The word "orthorhombic" may appear in lines of the data below. Say how many lines hold it, giving only the number.

(Stored data)
%%

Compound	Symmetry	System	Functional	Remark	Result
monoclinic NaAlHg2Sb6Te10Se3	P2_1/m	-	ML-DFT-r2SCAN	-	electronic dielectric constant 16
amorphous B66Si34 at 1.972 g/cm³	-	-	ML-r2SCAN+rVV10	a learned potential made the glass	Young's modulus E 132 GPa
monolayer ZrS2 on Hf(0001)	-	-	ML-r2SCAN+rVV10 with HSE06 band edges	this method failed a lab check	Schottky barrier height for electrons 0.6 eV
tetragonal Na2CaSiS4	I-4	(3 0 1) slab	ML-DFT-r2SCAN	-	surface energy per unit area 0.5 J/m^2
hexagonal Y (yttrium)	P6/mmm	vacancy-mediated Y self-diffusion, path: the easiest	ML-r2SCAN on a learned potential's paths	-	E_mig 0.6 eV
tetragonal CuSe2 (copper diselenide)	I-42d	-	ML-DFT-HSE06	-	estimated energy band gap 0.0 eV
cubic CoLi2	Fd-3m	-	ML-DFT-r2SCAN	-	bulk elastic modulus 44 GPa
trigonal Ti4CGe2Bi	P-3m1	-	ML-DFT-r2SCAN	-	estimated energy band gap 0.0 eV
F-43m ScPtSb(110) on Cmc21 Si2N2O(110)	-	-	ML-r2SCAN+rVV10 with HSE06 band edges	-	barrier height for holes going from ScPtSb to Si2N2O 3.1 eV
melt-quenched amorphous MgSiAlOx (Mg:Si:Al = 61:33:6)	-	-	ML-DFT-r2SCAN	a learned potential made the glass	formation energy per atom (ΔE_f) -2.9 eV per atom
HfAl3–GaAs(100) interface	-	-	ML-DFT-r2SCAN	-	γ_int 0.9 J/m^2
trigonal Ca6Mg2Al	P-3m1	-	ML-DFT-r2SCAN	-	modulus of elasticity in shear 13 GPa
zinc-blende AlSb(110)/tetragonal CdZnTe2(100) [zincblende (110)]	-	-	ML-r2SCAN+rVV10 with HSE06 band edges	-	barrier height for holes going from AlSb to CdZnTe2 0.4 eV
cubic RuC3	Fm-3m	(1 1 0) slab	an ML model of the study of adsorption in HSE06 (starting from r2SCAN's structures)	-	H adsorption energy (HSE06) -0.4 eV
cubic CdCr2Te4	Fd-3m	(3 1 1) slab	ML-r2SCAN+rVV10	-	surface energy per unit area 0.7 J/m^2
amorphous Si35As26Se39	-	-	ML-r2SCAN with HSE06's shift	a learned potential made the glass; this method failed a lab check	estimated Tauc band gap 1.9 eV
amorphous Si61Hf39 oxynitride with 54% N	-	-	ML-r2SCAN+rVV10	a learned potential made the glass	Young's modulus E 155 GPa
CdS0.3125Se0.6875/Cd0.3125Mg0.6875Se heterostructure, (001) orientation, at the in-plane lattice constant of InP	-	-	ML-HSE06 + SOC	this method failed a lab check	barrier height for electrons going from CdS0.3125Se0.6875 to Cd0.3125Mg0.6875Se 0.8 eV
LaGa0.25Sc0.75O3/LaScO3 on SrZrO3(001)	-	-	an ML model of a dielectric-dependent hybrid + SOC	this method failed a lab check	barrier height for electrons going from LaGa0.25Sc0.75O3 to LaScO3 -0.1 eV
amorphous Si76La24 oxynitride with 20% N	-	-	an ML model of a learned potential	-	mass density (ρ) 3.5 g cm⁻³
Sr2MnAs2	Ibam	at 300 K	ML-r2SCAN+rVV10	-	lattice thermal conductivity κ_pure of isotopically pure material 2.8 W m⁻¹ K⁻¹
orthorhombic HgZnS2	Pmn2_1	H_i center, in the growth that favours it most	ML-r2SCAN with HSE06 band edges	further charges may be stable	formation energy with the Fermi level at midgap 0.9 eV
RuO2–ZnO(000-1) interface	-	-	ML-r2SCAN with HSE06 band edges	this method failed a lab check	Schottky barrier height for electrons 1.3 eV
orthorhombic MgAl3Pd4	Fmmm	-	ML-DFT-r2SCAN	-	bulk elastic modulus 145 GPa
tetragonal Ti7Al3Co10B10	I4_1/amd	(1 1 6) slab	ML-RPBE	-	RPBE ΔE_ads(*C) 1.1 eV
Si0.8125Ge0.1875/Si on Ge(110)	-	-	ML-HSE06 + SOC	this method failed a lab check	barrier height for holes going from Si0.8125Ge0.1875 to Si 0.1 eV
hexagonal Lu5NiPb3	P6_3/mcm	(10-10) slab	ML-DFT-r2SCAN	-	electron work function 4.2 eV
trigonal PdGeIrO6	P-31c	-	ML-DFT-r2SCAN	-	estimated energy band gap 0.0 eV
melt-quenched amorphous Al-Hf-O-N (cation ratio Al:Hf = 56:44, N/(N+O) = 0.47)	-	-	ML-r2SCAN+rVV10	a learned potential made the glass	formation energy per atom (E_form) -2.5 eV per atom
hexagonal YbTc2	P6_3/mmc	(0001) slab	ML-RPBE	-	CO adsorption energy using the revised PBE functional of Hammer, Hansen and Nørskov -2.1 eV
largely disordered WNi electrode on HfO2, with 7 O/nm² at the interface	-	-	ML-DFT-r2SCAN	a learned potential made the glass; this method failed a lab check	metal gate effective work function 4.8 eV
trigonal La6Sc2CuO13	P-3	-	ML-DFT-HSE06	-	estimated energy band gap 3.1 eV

%%

▶ _SOLUTION_: 2